Search the listing below for "Pnma". Copy each matching line.

--------

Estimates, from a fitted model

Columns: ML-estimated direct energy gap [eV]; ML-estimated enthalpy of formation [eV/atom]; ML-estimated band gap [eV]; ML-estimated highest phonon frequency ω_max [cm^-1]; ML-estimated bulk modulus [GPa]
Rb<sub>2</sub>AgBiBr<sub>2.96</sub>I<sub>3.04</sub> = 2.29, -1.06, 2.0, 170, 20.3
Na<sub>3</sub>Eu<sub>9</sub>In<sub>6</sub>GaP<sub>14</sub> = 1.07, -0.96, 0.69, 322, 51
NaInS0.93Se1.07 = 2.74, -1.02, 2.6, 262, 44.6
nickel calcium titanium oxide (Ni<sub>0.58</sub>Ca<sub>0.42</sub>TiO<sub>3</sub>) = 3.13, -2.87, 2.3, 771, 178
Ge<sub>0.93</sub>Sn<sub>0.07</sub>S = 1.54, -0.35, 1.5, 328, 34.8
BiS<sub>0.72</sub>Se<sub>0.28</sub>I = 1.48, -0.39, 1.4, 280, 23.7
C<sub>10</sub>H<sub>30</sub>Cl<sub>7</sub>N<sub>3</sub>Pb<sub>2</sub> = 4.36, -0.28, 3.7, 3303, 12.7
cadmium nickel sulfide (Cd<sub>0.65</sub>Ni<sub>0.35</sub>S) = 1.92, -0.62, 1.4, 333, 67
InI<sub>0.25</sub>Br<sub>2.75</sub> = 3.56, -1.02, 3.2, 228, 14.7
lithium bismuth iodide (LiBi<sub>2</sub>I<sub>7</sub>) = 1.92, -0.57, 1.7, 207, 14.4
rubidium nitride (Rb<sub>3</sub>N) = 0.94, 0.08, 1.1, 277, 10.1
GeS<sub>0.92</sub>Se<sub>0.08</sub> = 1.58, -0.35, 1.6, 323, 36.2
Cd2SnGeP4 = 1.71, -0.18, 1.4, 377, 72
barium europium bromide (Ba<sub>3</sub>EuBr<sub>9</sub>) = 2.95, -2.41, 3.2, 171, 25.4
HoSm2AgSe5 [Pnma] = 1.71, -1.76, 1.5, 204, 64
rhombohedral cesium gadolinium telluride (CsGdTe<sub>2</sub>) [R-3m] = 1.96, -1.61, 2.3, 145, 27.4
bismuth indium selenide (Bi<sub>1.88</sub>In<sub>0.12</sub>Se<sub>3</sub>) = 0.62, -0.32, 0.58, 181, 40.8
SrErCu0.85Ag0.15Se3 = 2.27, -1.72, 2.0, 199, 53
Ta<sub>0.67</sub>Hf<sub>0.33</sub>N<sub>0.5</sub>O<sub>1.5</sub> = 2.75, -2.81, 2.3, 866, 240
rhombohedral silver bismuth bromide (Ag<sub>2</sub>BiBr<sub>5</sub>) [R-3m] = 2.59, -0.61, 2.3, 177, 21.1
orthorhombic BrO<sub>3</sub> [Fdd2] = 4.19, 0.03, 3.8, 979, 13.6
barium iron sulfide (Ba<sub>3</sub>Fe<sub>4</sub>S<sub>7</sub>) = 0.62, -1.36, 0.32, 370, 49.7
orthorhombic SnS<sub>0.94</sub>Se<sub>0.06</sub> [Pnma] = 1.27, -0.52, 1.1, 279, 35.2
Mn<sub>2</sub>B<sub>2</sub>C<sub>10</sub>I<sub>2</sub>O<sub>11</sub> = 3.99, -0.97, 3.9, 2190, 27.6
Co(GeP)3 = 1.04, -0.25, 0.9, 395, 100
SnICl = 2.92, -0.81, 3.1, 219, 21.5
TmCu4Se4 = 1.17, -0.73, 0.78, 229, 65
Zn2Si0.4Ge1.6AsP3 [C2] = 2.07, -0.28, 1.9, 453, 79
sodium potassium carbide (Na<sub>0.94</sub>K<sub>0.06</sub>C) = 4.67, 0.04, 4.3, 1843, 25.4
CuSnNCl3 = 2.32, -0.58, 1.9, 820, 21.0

--------

_Response_
HoSm2AgSe5 [Pnma] = 1.71, -1.76, 1.5, 204, 64
orthorhombic SnS<sub>0.94</sub>Se<sub>0.06</sub> [Pnma] = 1.27, -0.52, 1.1, 279, 35.2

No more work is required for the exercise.